Working from the top of the records below, reproduce each line exactly, ending once you have written the line containing "DD-r2SCAN gives the".

→ Data in this exercise
===============

DFT results

r2SCAN on HSE06 geometries gives La on Hf's site in HfZrO4 [Pc] (polar orthorhombic phase, Hf and Zr in alternate (001) planes, charge +1, spin 1, about C1 symmetry, nucleus: O with 2 Hf at 2.14 to 2.20 Å, 1 Zr at 2.28 Å and 1 O at 2.31 Å, with the most spin) (remark: a lower, rearranged state exists; the defect's images may have set the spin's place) a quadrupole coupling eQVzz/h of ¹⁷O of -8.24 MHz and a net spin on the atom (in its Voronoi cell) of 0.547 electrons.
DD-r2SCAN gives the Si(Hf)–Cuᵢ center in monoclinic HfO₂ [P2₁/c, no. 14] (ground-state configuration in each charge state) (remark: the supercell may bias an open shell's anisotropy; not checked against measurements) a lowest principal value of the elastic dipole (positive if it expands the crystal) (charge +2, Fermi level at the valence band top) of -15.0 eV, a middle principal value of the elastic dipole (positive if it expands the crystal) (charge +2, Fermi level at the valence band top) of 2.7 eV and a highest principal value of the elastic dipole (positive if it expands the crystal) (charge +2, Fermi level at the valence band top) of 9.0 eV.
LAK on r2SCAN geometries gives an O atom (bonded to 3 In and 1 Zn; 2.54 Å from the defect) at an O vacancy (charge 0; the missing O was bonded to 4 In; nearest metals In at 1.6 Å, In at 2.0 Å, In at 2.2 Å, In at 2.6 Å and Ga at 3.7 Å) in a-In–Ga–Zn–O with cation ratio In:Ga:Zn = 4:1:1 (remark: such values missed their lab check; a learned potential made the glass; it may ionize in a larger cell) a quadrupole coupling C_Q of ¹⁷O of -1.88 MHz.
ωB97M-V//ωB97X-D3(BJ) gives V(O)H₂⁻(g) → V(O)H(g) + H⁻(g) (remark: not checked against measurements) a dissociation energy at 0 K of 3.65 eV.
r2SCAN+rVV10 predicts that wurtzite GaN with Sb on 16.7% of the cation sites (stress-free, one quasi-random Ga40Sb8N48 cell, single domain) (remark: the gap is narrow, which makes responses unsure) has a clamped-ion piezoelectric constant e33 of -0.99 C/m², an internal-strain part of the piezoelectric constant e33 of 1.18 C/m² and a clamped-ion elastic constant C33 of 395 GPa.
transition-state theory on rev-vdW-DF2//r2SCAN+rVV10 gives the etch step CHF3(g) → CHF2 (on 1 Cu) + F (on 3 Cu) (CHF3 breaking its C-F bond) on clean Cu(111) surface (A = 0.88 nm² per surface cell) (remark: not checked against measurements) a log10 of the rate of crossing the barrier in s⁻¹ (from the gas at 1 Torr, per free site, 25 °C) of -23.0, a log10 of the rate of crossing the barrier in s⁻¹ (from the gas at 1 Torr, per free site, 250 °C) of -11.5, a log10 of the rate of crossing the barrier in s⁻¹ (from the gas at 1 Torr, per free site, 600 °C) of -5.1 and a log10 of the rate constant of crossing the barrier in s⁻¹ (from the adsorbed state, 25 °C) of -14.7.
r2SCAN+rVV10 gives one Sc atom on free-standing monolayer h-BN with a single B vacancy (where it lands) a Bader charge of Sc of 1.83 e, a Hirshfeld moment of Sc of 0.00 μB, a net spin moment of 0 μB and a shortest Sc-N distance of 1.95 Å.
r2SCAN+rVV10 gives the reaction Ru(C6H6)(chd) → Ru(C6H6)* + chd (Ru(C6H6)(chd) = (benzene)(1,3-cyclohexadiene)ruthenium) on Cu2O(100) with 5.6 bridging OH per nm² (a model of copper's native oxide) (1.43 nm² cell) (remark: not checked against measurements) a reaction energy (from the separated reactants to the separated products) of 1.57 eV.
r²SCAN gives an O atom (bonded to 4 In; 3.45 Å from the defect) at interstitial H (charge -1; as H on metal; nearest metals Ga at 1.5 Å, In at 2.3 Å, In at 2.9 Å, In at 3.1 Å and In at 3.3 Å) in a-In–Ga–Zn–O with cation ratio In:Ga:Zn = 2:1:1 (remark: not checked against measurements; a learned potential made the glass; usually not the lowest form at this charge; includes a lasting rearrangement of the glass; without the cell's charged background, about 0.2 eV higher per unit of positive charge; with the core hole its sign may differ) an initial-state O 1s binding-energy shift (relative to its element's mean in the defect-free film) of 0.02 eV and an initial-state O 1s binding-energy shift (relative to the same atom without the defect) of 0.51 eV.
HSE06 on r2SCAN geometries gives an In atom (neighbours O at 2.01, 2.19, 2.19, 2.20 and 2.47 Å; H at 1.95 Å; nearest metal Zn at 2.96 Å; 1.95 Å from the defect) at an O vacancy holding two H (charge +1; as two H on metals; the missing O was bonded to 4 In and 1 Zn; nearest metals Zn at 1.9 Å, In at 2.4 Å, In at 2.6 Å, In at 2.8 Å and In at 2.8 Å) in amorphous indium-zinc oxide (5:1 In:Zn) (remark: a learned potential made the glass; the structure isn't a minimum in HSE06; this method's Ga and In couplings were 30 to 70% too small in two measured radicals; the isotropic part lacks core polarization; this form is never the stable one in HSE06) an isotropic ¹¹⁵In hyperfine coupling of 266 MHz, a principal ¹¹⁵In hyperfine value (smallest in size) of 240 MHz, a principal ¹¹⁵In hyperfine value (middle in size) of 242 MHz and a principal ¹¹⁵In hyperfine value (largest in size) of 316 MHz.
r2SCAN ΔSCF on r2SCAN+rVV10 geometries gives a surface O atom (bonded to 3 Mo, and to Mo of the adsorbate; 0.1 Å above the adsorbate-free surface's top heavy atom) beside reacted Mo(C6H6)2 (split into C6H6Mo (on Mo and O) and C6H6 (with no bond to the surface)) on Mo(110) with one threefold-site O atom per two top-layer Mo atoms (2×1 periodicity) (θ = 0.89 nm⁻²) (remark: its lab check passed, but had no case like this; other products may be lower) a core-level O 1s binding energy (from the Fermi level, calibrated to one measured line) of 530.72 eV.
collision-limit rate theory on CCSD(T)//ωB97X-D3(BJ) gives AlCl₃ + H₂O₂ → Al(OOH)Cl₂ + HCl (gas-phase protonolysis) (remark: the same calculation in ωB97M-V missed its lab check on rates; no saddle was found, and the real rate may be far lower; a second search found a slower path, over a saddle) a log10 of an upper bound on the rate constant in cm³ molecule⁻¹ s⁻¹ (100 °C, high-pressure limit) of -9.8, a log10 of an upper bound on the rate constant in cm³ molecule⁻¹ s⁻¹ (200 °C, high-pressure limit) of -9.8, a log10 of an upper bound on the rate constant in cm³ molecule⁻¹ s⁻¹ (300 °C, high-pressure limit) of -9.7 and a log10 of an upper bound on the rate constant in cm³ molecule⁻¹ s⁻¹ (400 °C, high-pressure limit) of -9.7.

===============

→ Answer to the exercise
DFT results

r2SCAN on HSE06 geometries gives La on Hf's site in HfZrO4 [Pc] (polar orthorhombic phase, Hf and Zr in alternate (001) planes, charge +1, spin 1, about C1 symmetry, nucleus: O with 2 Hf at 2.14 to 2.20 Å, 1 Zr at 2.28 Å and 1 O at 2.31 Å, with the most spin) (remark: a lower, rearranged state exists; the defect's images may have set the spin's place) a quadrupole coupling eQVzz/h of ¹⁷O of -8.24 MHz and a net spin on the atom (in its Voronoi cell) of 0.547 electrons.
DD-r2SCAN gives the Si(Hf)–Cuᵢ center in monoclinic HfO₂ [P2₁/c, no. 14] (ground-state configuration in each charge state) (remark: the supercell may bias an open shell's anisotropy; not checked against measurements) a lowest principal value of the elastic dipole (positive if it expands the crystal) (charge +2, Fermi level at the valence band top) of -15.0 eV, a middle principal value of the elastic dipole (positive if it expands the crystal) (charge +2, Fermi level at the valence band top) of 2.7 eV and a highest principal value of the elastic dipole (positive if it expands the crystal) (charge +2, Fermi level at the valence band top) of 9.0 eV.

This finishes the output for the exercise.